> What this task involves:
Please output each entry exactly as it appears.

(Dataset entries)
= = = = =

With PBEsol + Landauer transport, we obtain for H in the core of a Σ7 (0001) twist GB in hexagonal close-packed Ru (interstitial solute, areal density 2.26 nm⁻²) (remark: the same calculation in r2SCAN missed its lab check on pure metals' clean boundaries; may not be converged) a solute contribution to the specific grain boundary resistance of 0.014 fΩ m², a resistance–area product (RA) of 0.639 fΩ m², an average electron reflection coefficient of 51.7 % and a Landauer conductance per unit area of 0.8093 ×10¹⁵ S/m².
With PBEsol + Landauer transport, we obtain for interstitial O at the asymmetric 40.5° grain boundary (5 -14 3)/(-5 -13 6) (Σ23) in bcc Mo (site ranked 63 of 86 from the most stable by a learned potential, 0.66 solute atoms per nm²) (remark: the same calculation in r2SCAN missed its lab check on pure metals' clean boundaries; it moved off that site as it relaxed) a solute contribution to the specific grain boundary resistance of 0.077 fΩ m², a resistance–area product (RA) of 0.969 fΩ m², a mean electron reflection probability for incidence from the (5 1̄4 3) grain of 55.1 %, a mean electron reflection probability for incidence from the (5̄ 1̄3 6) grain of 54.6 % and a Landauer conductance per unit area of 0.5666 ×10¹⁵ S/m².
With PBEsol + Landauer transport, we obtain for the S-substituted Σ5 (210)[001] STGB (Ni site) of CsCl-type NiAl (5.45 solutes per nm² of boundary) (remark: the same calculation in r2SCAN missed its lab check on pure metals' clean boundaries; the solute changed the boundary's structure; may not be converged) a solute contribution to the specific grain boundary resistance of 0.928 fΩ m², a resistance–area product (RA) of 1.71 fΩ m², an average electron reflection coefficient of 63.6 % and a Landauer conductance per unit area of 0.3718 ×10¹⁵ S/m².
Calculations on Mn at the Σ11 STGB (boundary plane (113), tilt axis [11̄0]) in fcc Rh (Rh-site substitution, solute areal density 1.19 nm⁻²) with LDA + Landauer transport (remark: the same calculation in r2SCAN missed its lab check on pure metals' clean boundaries; what a magnetic solute adds depends strongly on the functional; may not be converged) yield a solute contribution to the specific grain boundary resistance of 0.026 fΩ m², a resistance–area product (RA) of 0.227 fΩ m², an average electron reflection coefficient of 34.8 % and a Landauer conductance per unit area of 1.534 ×10¹⁵ S/m².
With r²SCAN + Landauer transport, we obtain for P at the Σ5 (310)[001] symmetric tilt grain boundary in fcc Cu (Cu-site substitution, solute areal density 2.47 nm⁻²) (remark: this method missed its lab check on pure metals' clean boundaries; may not be converged) a solute contribution to the specific grain boundary resistance of 0.191 fΩ m², a resistance–area product (RA) of 0.344 fΩ m², an average electron reflection coefficient of 28.2 % and a Landauer conductance per unit area of 0.8212 ×10¹⁵ S/m².
With r²SCAN + Landauer transport, we obtain for the Al-doped Σ3 (112)[11̄0] symmetric tilt grain boundary of fcc Ir (Ir-site substitution, solute areal density 1.38 nm⁻²) (remark: this method missed its lab check on pure metals' clean boundaries; may not be converged) a solute contribution to the specific grain boundary resistance of 0.077 fΩ m², a resistance–area product (RA) of 0.652 fΩ m², an average electron reflection coefficient of 56.5 % and a Landauer conductance per unit area of 0.8667 ×10¹⁵ S/m².
Calculations on Co substituting for Al at the (101)[010] symmetric tilt grain boundary in θ-CuAl₂ (4.34 solutes per nm² of boundary) with PBEsol + Landauer transport (remark: the same calculation in r2SCAN missed its lab check on pure metals' clean boundaries; a lower structure of the clean boundary exists; what a magnetic solute adds depends strongly on the functional; the functionals differ on the solute's moment; may not be converged; its magnetic state is unsure) yield a solute contribution to the specific grain boundary resistance of 0.269 fΩ m², a resistance–area product (RA) of 0.906 fΩ m², an average electron reflection coefficient of 47.8 % and a Landauer conductance per unit area of 0.5277 ×10¹⁵ S/m².
Calculations on Al substituting for Sc at the asymmetric 35.4° grain boundary (1 -4 1)/(-11 -4 5) (Σ27) in L12 Al3Sc (3.76 antisite defects per nm², lowest-energy structure found) with PBEsol + Landauer transport (remark: the same calculation in r2SCAN missed its lab check on pure metals' clean boundaries; includes any change in the boundary's own structure) yield a solute contribution to the specific grain boundary resistance of -0.026 fΩ m².
Calculations on the Σ3 (112) symmetric tilt grain boundary about the [11̄0] axis in CsCl-type RuAl, with Zn substituting for Ru (4.59 solutes per nm² of boundary) with r²SCAN + Landauer transport (remark: this method missed its lab check on pure metals' clean boundaries; the solute changed the boundary's structure; may not be converged) yield a solute contribution to the specific grain boundary resistance of 1.01 fΩ m², a resistance–area product (RA) of 1.67 fΩ m², an average electron reflection coefficient of 69.5 % and a Landauer conductance per unit area of 0.4166 ×10¹⁵ S/m².
With r²SCAN + Landauer transport, we obtain for S substituting for Ti at the (011) twin boundary in C54 TiSi2 (0.88 solute atoms per nm², with a the shortest axis and c the longest) (remark: this method missed its lab check on pure metals' clean boundaries; may not be converged) a solute contribution to the specific grain boundary resistance of 0.329 fΩ m², a resistance–area product (RA) of 1.16 fΩ m², an average electron reflection coefficient of 41.5 % and a Landauer conductance per unit area of 0.3585 ×10¹⁵ S/m².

= = = = =

> Written reply:
With PBEsol + Landauer transport, we obtain for H in the core of a Σ7 (0001) twist GB in hexagonal close-packed Ru (interstitial solute, areal density 2.26 nm⁻²) (remark: the same calculation in r2SCAN missed its lab check on pure metals' clean boundaries; may not be converged) a solute contribution to the specific grain boundary resistance of 0.014 fΩ m², a resistance–area product (RA) of 0.639 fΩ m², an average electron reflection coefficient of 51.7 % and a Landauer conductance per unit area of 0.8093 ×10¹⁵ S/m².
With PBEsol + Landauer transport, we obtain for interstitial O at the asymmetric 40.5° grain boundary (5 -14 3)/(-5 -13 6) (Σ23) in bcc Mo (site ranked 63 of 86 from the most stable by a learned potential, 0.66 solute atoms per nm²) (remark: the same calculation in r2SCAN missed its lab check on pure metals' clean boundaries; it moved off that site as it relaxed) a solute contribution to the specific grain boundary resistance of 0.077 fΩ m², a resistance–area product (RA) of 0.969 fΩ m², a mean electron reflection probability for incidence from the (5 1̄4 3) grain of 55.1 %, a mean electron reflection probability for incidence from the (5̄ 1̄3 6) grain of 54.6 % and a Landauer conductance per unit area of 0.5666 ×10¹⁵ S/m².
With PBEsol + Landauer transport, we obtain for the S-substituted Σ5 (210)[001] STGB (Ni site) of CsCl-type NiAl (5.45 solutes per nm² of boundary) (remark: the same calculation in r2SCAN missed its lab check on pure metals' clean boundaries; the solute changed the boundary's structure; may not be converged) a solute contribution to the specific grain boundary resistance of 0.928 fΩ m², a resistance–area product (RA) of 1.71 fΩ m², an average electron reflection coefficient of 63.6 % and a Landauer conductance per unit area of 0.3718 ×10¹⁵ S/m².
Calculations on Mn at the Σ11 STGB (boundary plane (113), tilt axis [11̄0]) in fcc Rh (Rh-site substitution, solute areal density 1.19 nm⁻²) with LDA + Landauer transport (remark: the same calculation in r2SCAN missed its lab check on pure metals' clean boundaries; what a magnetic solute adds depends strongly on the functional; may not be converged) yield a solute contribution to the specific grain boundary resistance of 0.026 fΩ m², a resistance–area product (RA) of 0.227 fΩ m², an average electron reflection coefficient of 34.8 % and a Landauer conductance per unit area of 1.534 ×10¹⁵ S/m².
With r²SCAN + Landauer transport, we obtain for P at the Σ5 (310)[001] symmetric tilt grain boundary in fcc Cu (Cu-site substitution, solute areal density 2.47 nm⁻²) (remark: this method missed its lab check on pure metals' clean boundaries; may not be converged) a solute contribution to the specific grain boundary resistance of 0.191 fΩ m², a resistance–area product (RA) of 0.344 fΩ m², an average electron reflection coefficient of 28.2 % and a Landauer conductance per unit area of 0.8212 ×10¹⁵ S/m².
With r²SCAN + Landauer transport, we obtain for the Al-doped Σ3 (112)[11̄0] symmetric tilt grain boundary of fcc Ir (Ir-site substitution, solute areal density 1.38 nm⁻²) (remark: this method missed its lab check on pure metals' clean boundaries; may not be converged) a solute contribution to the specific grain boundary resistance of 0.077 fΩ m², a resistance–area product (RA) of 0.652 fΩ m², an average electron reflection coefficient of 56.5 % and a Landauer conductance per unit area of 0.8667 ×10¹⁵ S/m².
Calculations on Co substituting for Al at the (101)[010] symmetric tilt grain boundary in θ-CuAl₂ (4.34 solutes per nm² of boundary) with PBEsol + Landauer transport (remark: the same calculation in r2SCAN missed its lab check on pure metals' clean boundaries; a lower structure of the clean boundary exists; what a magnetic solute adds depends strongly on the functional; the functionals differ on the solute's moment; may not be converged; its magnetic state is unsure) yield a solute contribution to the specific grain boundary resistance of 0.269 fΩ m², a resistance–area product (RA) of 0.906 fΩ m², an average electron reflection coefficient of 47.8 % and a Landauer conductance per unit area of 0.5277 ×10¹⁵ S/m².
Calculations on Al substituting for Sc at the asymmetric 35.4° grain boundary (1 -4 1)/(-11 -4 5) (Σ27) in L12 Al3Sc (3.76 antisite defects per nm², lowest-energy structure found) with PBEsol + Landauer transport (remark: the same calculation in r2SCAN missed its lab check on pure metals' clean boundaries; includes any change in the boundary's own structure) yield a solute contribution to the specific grain boundary resistance of -0.026 fΩ m².
Calculations on the Σ3 (112) symmetric tilt grain boundary about the [11̄0] axis in CsCl-type RuAl, with Zn substituting for Ru (4.59 solutes per nm² of boundary) with r²SCAN + Landauer transport (remark: this method missed its lab check on pure metals' clean boundaries; the solute changed the boundary's structure; may not be converged) yield a solute contribution to the specific grain boundary resistance of 1.01 fΩ m², a resistance–area product (RA) of 1.67 fΩ m², an average electron reflection coefficient of 69.5 % and a Landauer conductance per unit area of 0.4166 ×10¹⁵ S/m².
With r²SCAN + Landauer transport, we obtain for S substituting for Ti at the (011) twin boundary in C54 TiSi2 (0.88 solute atoms per nm², with a the shortest axis and c the longest) (remark: this method missed its lab check on pure metals' clean boundaries; may not be converged) a solute contribution to the specific grain boundary resistance of 0.329 fΩ m², a resistance–area product (RA) of 1.16 fΩ m², an average electron reflection coefficient of 41.5 % and a Landauer conductance per unit area of 0.3585 ×10¹⁵ S/m².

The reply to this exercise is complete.